> [TASK TO COMPLETE]: Write the records out again, unchanged.

··· TASK INPUT ···

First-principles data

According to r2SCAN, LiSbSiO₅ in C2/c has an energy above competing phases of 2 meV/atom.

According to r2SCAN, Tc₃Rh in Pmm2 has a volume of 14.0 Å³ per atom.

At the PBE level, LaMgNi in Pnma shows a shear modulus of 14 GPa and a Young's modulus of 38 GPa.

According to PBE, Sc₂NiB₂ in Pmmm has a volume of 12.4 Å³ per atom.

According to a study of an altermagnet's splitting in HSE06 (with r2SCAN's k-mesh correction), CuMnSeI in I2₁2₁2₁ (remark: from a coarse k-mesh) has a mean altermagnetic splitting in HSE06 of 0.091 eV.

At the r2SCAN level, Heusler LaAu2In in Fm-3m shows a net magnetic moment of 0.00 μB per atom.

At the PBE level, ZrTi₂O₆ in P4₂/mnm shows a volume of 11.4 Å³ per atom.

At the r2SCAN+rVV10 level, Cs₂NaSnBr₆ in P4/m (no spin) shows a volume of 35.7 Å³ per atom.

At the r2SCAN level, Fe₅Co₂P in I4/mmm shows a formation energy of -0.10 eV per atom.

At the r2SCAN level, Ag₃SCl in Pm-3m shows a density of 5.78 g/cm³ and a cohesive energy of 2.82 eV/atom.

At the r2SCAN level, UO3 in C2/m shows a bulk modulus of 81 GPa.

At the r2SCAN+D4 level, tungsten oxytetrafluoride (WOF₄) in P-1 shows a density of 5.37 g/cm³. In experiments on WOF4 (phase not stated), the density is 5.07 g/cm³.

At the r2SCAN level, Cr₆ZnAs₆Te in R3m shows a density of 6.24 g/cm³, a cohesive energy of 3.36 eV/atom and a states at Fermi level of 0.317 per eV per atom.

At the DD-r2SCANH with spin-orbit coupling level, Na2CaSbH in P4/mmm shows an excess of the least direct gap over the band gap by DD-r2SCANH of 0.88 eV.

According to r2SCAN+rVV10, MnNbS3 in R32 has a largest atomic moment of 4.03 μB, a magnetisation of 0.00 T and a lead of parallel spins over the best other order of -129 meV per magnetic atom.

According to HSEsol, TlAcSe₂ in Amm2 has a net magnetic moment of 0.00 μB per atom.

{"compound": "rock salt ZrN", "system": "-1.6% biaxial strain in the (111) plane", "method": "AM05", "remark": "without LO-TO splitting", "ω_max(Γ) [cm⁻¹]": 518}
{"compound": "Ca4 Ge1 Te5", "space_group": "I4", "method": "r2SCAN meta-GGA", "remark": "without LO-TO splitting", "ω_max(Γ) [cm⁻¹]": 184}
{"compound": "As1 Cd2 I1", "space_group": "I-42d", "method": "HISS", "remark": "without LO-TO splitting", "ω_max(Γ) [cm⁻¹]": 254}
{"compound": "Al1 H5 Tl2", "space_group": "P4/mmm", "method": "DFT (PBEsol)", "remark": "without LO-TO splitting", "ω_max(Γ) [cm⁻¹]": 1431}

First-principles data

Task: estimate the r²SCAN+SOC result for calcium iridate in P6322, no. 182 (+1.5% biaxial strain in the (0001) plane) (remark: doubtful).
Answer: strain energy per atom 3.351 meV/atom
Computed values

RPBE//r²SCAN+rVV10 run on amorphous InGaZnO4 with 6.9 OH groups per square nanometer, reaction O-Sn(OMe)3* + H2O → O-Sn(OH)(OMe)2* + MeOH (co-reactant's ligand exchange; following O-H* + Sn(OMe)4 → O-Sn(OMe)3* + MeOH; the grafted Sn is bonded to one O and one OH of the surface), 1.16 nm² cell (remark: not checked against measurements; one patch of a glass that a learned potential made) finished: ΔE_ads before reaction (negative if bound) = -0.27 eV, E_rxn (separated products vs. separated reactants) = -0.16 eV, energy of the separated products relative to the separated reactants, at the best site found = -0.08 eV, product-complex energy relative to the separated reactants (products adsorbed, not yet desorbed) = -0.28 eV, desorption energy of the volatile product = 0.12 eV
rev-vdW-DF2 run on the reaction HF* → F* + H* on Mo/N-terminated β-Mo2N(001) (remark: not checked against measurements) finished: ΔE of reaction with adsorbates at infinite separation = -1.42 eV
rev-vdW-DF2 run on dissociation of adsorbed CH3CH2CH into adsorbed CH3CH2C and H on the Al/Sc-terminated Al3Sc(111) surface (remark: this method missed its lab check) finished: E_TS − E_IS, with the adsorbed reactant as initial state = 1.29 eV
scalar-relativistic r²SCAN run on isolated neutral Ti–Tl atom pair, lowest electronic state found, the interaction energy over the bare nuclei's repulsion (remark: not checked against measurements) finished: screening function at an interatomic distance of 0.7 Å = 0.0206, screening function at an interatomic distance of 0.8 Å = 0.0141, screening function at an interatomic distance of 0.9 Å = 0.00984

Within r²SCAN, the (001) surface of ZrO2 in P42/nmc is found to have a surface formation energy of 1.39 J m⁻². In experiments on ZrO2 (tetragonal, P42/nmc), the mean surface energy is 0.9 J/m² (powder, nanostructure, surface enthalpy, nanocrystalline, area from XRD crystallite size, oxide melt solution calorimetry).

···

> [ANSWER SECTION]:
First-principles data

According to r2SCAN, LiSbSiO₅ in C2/c has an energy above competing phases of 2 meV/atom.

According to r2SCAN, Tc₃Rh in Pmm2 has a volume of 14.0 Å³ per atom.

At the PBE level, LaMgNi in Pnma shows a shear modulus of 14 GPa and a Young's modulus of 38 GPa.

According to PBE, Sc₂NiB₂ in Pmmm has a volume of 12.4 Å³ per atom.

According to a study of an altermagnet's splitting in HSE06 (with r2SCAN's k-mesh correction), CuMnSeI in I2₁2₁2₁ (remark: from a coarse k-mesh) has a mean altermagnetic splitting in HSE06 of 0.091 eV.

At the r2SCAN level, Heusler LaAu2In in Fm-3m shows a net magnetic moment of 0.00 μB per atom.

At the PBE level, ZrTi₂O₆ in P4₂/mnm shows a volume of 11.4 Å³ per atom.

At the r2SCAN+rVV10 level, Cs₂NaSnBr₆ in P4/m (no spin) shows a volume of 35.7 Å³ per atom.

At the r2SCAN level, Fe₅Co₂P in I4/mmm shows a formation energy of -0.10 eV per atom.

At the r2SCAN level, Ag₃SCl in Pm-3m shows a density of 5.78 g/cm³ and a cohesive energy of 2.82 eV/atom.

At the r2SCAN level, UO3 in C2/m shows a bulk modulus of 81 GPa.

At the r2SCAN+D4 level, tungsten oxytetrafluoride (WOF₄) in P-1 shows a density of 5.37 g/cm³. In experiments on WOF4 (phase not stated), the density is 5.07 g/cm³.

At the r2SCAN level, Cr₆ZnAs₆Te in R3m shows a density of 6.24 g/cm³, a cohesive energy of 3.36 eV/atom and a states at Fermi level of 0.317 per eV per atom.

At the DD-r2SCANH with spin-orbit coupling level, Na2CaSbH in P4/mmm shows an excess of the least direct gap over the band gap by DD-r2SCANH of 0.88 eV.

According to r2SCAN+rVV10, MnNbS3 in R32 has a largest atomic moment of 4.03 μB, a magnetisation of 0.00 T and a lead of parallel spins over the best other order of -129 meV per magnetic atom.

According to HSEsol, TlAcSe₂ in Amm2 has a net magnetic moment of 0.00 μB per atom.

{"compound": "rock salt ZrN", "system": "-1.6% biaxial strain in the (111) plane", "method": "AM05", "remark": "without LO-TO splitting", "ω_max(Γ) [cm⁻¹]": 518}
{"compound": "Ca4 Ge1 Te5", "space_group": "I4", "method": "r2SCAN meta-GGA", "remark": "without LO-TO splitting", "ω_max(Γ) [cm⁻¹]": 184}
{"compound": "As1 Cd2 I1", "space_group": "I-42d", "method": "HISS", "remark": "without LO-TO splitting", "ω_max(Γ) [cm⁻¹]": 254}
{"compound": "Al1 H5 Tl2", "space_group": "P4/mmm", "method": "DFT (PBEsol)", "remark": "without LO-TO splitting", "ω_max(Γ) [cm⁻¹]": 1431}

First-principles data

Task: estimate the r²SCAN+SOC result for calcium iridate in P6322, no. 182 (+1.5% biaxial strain in the (0001) plane) (remark: doubtful).
Answer: strain energy per atom 3.351 meV/atom
Computed values

RPBE//r²SCAN+rVV10 run on amorphous InGaZnO4 with 6.9 OH groups per square nanometer, reaction O-Sn(OMe)3* + H2O → O-Sn(OH)(OMe)2* + MeOH (co-reactant's ligand exchange; following O-H* + Sn(OMe)4 → O-Sn(OMe)3* + MeOH; the grafted Sn is bonded to one O and one OH of the surface), 1.16 nm² cell (remark: not checked against measurements; one patch of a glass that a learned potential made) finished: ΔE_ads before reaction (negative if bound) = -0.27 eV, E_rxn (separated products vs. separated reactants) = -0.16 eV, energy of the separated products relative to the separated reactants, at the best site found = -0.08 eV, product-complex energy relative to the separated reactants (products adsorbed, not yet desorbed) = -0.28 eV, desorption energy of the volatile product = 0.12 eV
rev-vdW-DF2 run on the reaction HF* → F* + H* on Mo/N-terminated β-Mo2N(001) (remark: not checked against measurements) finished: ΔE of reaction with adsorbates at infinite separation = -1.42 eV
rev-vdW-DF2 run on dissociation of adsorbed CH3CH2CH into adsorbed CH3CH2C and H on the Al/Sc-terminated Al3Sc(111) surface (remark: this method missed its lab check) finished: E_TS − E_IS, with the adsorbed reactant as initial state = 1.29 eV
scalar-relativistic r²SCAN run on isolated neutral Ti–Tl atom pair, lowest electronic state found, the interaction energy over the bare nuclei's repulsion (remark: not checked against measurements) finished: screening function at an interatomic distance of 0.7 Å = 0.0206, screening function at an interatomic distance of 0.8 Å = 0.0141, screening function at an interatomic distance of 0.9 Å = 0.00984

Within r²SCAN, the (001) surface of ZrO2 in P42/nmc is found to have a surface formation energy of 1.39 J m⁻². In experiments on ZrO2 (tetragonal, P42/nmc), the mean surface energy is 0.9 J/m² (powder, nanostructure, surface enthalpy, nanocrystalline, area from XRD crystallite size, oxide melt solution calorimetry).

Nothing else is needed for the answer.